▸ TASK PROMPT:
Every record here should be printed again exactly.

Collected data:
Calculated properties

When Hf<sub>4</sub>ScNb<sub>11</sub>C<sub>16</sub> in Immm, #71 is calculated with r2SCAN meta-GGA, the length of lattice vector a is 6.395 Å, the lattice constant b is 9.048 Å and the unit-cell edge length c is 12.80 Å.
Computed values

We ran PBEsol on the (110) surface of La2Rh2Ga in Cmce (5.1 Å film) and found that its theoretical E_gap is 0.00 eV.
We ran r2SCAN on a (1 1 0)-oriented surface of Pd₇Au₃ in C2/m (7.6 Å thick layer) and found that its theoretical E_gap is 0.00 eV.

GGA-PBEsol run on wurtzite-stannite copper zinc germanium sulfide (Pmn2_1), Cu-site Ag, 1/8 substitution finished: substitution energy = 0.5 eV
r²SCAN run on Re3P4 (P-1), neutral P vacancy defect (next to 1 P and 4 Re), 35-atom supercell, Re-rich conditions finished: formation energy = 2.7 eV
BEEF-vdW run on fluorite-type platinum dialuminide (Fm-3m) finished: density of states within about 0.2 eV of the Fermi level = 0.395 states/eV per atom, mean Fermi velocity = 9.944 10⁵ m/s
GGA-PBEsol run on PdCu3 (100) (I4/mmm), thickness t = 9.2 Å finished: work function = 4.9 eV
HSEsol run on Zn3AsBr2I (Pm), neutral Br-on-As antisite, 28-atom cell finished: computed widest gap near the Fermi level = 1.516 eV, computed gap between filled and empty levels = 1.516 eV
r²SCAN run on CsCr5S8 (C2/m), Se substituting for S (site 1 of 4), 1 in 16 (remark: not the ground state) finished: lattice constant a = 18.18 Å, lattice constant b = 3.522 Å, lattice constant c = 8.849 Å, mean distance from the doped site to its 4 nearest neighbours = 2.513 Å, change in volume per atom = 0.882 %
TM run on CaMnF6 (010) (C2/m), thickness t = 14.3 Å finished: net magnetic moment = 0.4 μB/atom
GGA-PBEsol run on Cr3GaHfSe8 (R3m) (remark: doubtful: the moment doesn't fit the electron count, so bands are partly filled on this k-mesh) finished: density of states within about 0.4 eV of the Fermi level = 0.267 states/eV per atom, spin polarisation near the Fermi level = 80.13 %, largest spin moment on one atom = 2.801 μB
MACE-MPA-0 (machine-learned potential) run on SrGa2Se2Te2 (Cccm), Sb substituting for Se, 1 in 8 finished: substitution energy = 1.9 eV
HSE03 run on CaYPd6 (P4/mmm), Ca-site La, 1/4 substitution finished: density of states within about 0.4 eV of the Fermi level = 0.370 states/eV per atom
optB88-vdW run on LaIrSiP (P4/nmm), Ir-site Co, 1/8 substitution (remark: doubtful: it includes the strain energy of another functional's geometry) finished: substitution energy = 0.9 eV
HSE run on MgSc2In (Cmcm), In-site Cd, 1/12 substitution finished: substitution energy = 0.6 eV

▸ ANSWER TO THE PROBLEM:
Calculated properties

When Hf<sub>4</sub>ScNb<sub>11</sub>C<sub>16</sub> in Immm, #71 is calculated with r2SCAN meta-GGA, the length of lattice vector a is 6.395 Å, the lattice constant b is 9.048 Å and the unit-cell edge length c is 12.80 Å.
Computed values

We ran PBEsol on the (110) surface of La2Rh2Ga in Cmce (5.1 Å film) and found that its theoretical E_gap is 0.00 eV.
We ran r2SCAN on a (1 1 0)-oriented surface of Pd₇Au₃ in C2/m (7.6 Å thick layer) and found that its theoretical E_gap is 0.00 eV.

GGA-PBEsol run on wurtzite-stannite copper zinc germanium sulfide (Pmn2_1), Cu-site Ag, 1/8 substitution finished: substitution energy = 0.5 eV
r²SCAN run on Re3P4 (P-1), neutral P vacancy defect (next to 1 P and 4 Re), 35-atom supercell, Re-rich conditions finished: formation energy = 2.7 eV
BEEF-vdW run on fluorite-type platinum dialuminide (Fm-3m) finished: density of states within about 0.2 eV of the Fermi level = 0.395 states/eV per atom, mean Fermi velocity = 9.944 10⁵ m/s
GGA-PBEsol run on PdCu3 (100) (I4/mmm), thickness t = 9.2 Å finished: work function = 4.9 eV
HSEsol run on Zn3AsBr2I (Pm), neutral Br-on-As antisite, 28-atom cell finished: computed widest gap near the Fermi level = 1.516 eV, computed gap between filled and empty levels = 1.516 eV
r²SCAN run on CsCr5S8 (C2/m), Se substituting for S (site 1 of 4), 1 in 16 (remark: not the ground state) finished: lattice constant a = 18.18 Å, lattice constant b = 3.522 Å, lattice constant c = 8.849 Å, mean distance from the doped site to its 4 nearest neighbours = 2.513 Å, change in volume per atom = 0.882 %
TM run on CaMnF6 (010) (C2/m), thickness t = 14.3 Å finished: net magnetic moment = 0.4 μB/atom
GGA-PBEsol run on Cr3GaHfSe8 (R3m) (remark: doubtful: the moment doesn't fit the electron count, so bands are partly filled on this k-mesh) finished: density of states within about 0.4 eV of the Fermi level = 0.267 states/eV per atom, spin polarisation near the Fermi level = 80.13 %, largest spin moment on one atom = 2.801 μB
MACE-MPA-0 (machine-learned potential) run on SrGa2Se2Te2 (Cccm), Sb substituting for Se, 1 in 8 finished: substitution energy = 1.9 eV
HSE03 run on CaYPd6 (P4/mmm), Ca-site La, 1/4 substitution finished: density of states within about 0.4 eV of the Fermi level = 0.370 states/eV per atom
optB88-vdW run on LaIrSiP (P4/nmm), Ir-site Co, 1/8 substitution (remark: doubtful: it includes the strain energy of another functional's geometry) finished: substitution energy = 0.9 eV
HSE run on MgSc2In (Cmcm), In-site Cd, 1/12 substitution finished: substitution energy = 0.6 eV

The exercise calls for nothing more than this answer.